• **YOUR ASSIGNMENT**:
Retype the data that follows with no alterations, please.

• **SUPPLIED MATERIAL**:
--------------------
Simulation summary

According to DFT-r2SCAN, W2Y5S12 (space group C2/m) has an average distance from W to its 6 nearest neighbors of 2.417 Å.
At the DFT-r2SCAN level, Ir3WO8 (space group Immm) shows an average distance from W to its 6 nearest neighbors of 1.950 Å.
--------------------
• **SOLUTION FOR THIS EXERCISE**:
Simulation summary

According to DFT-r2SCAN, W2Y5S12 (space group C2/m) has an average distance from W to its 6 nearest neighbors of 2.417 Å.
At the DFT-r2SCAN level, Ir3WO8 (space group Immm) shows an average distance from W to its 6 nearest neighbors of 1.950 Å.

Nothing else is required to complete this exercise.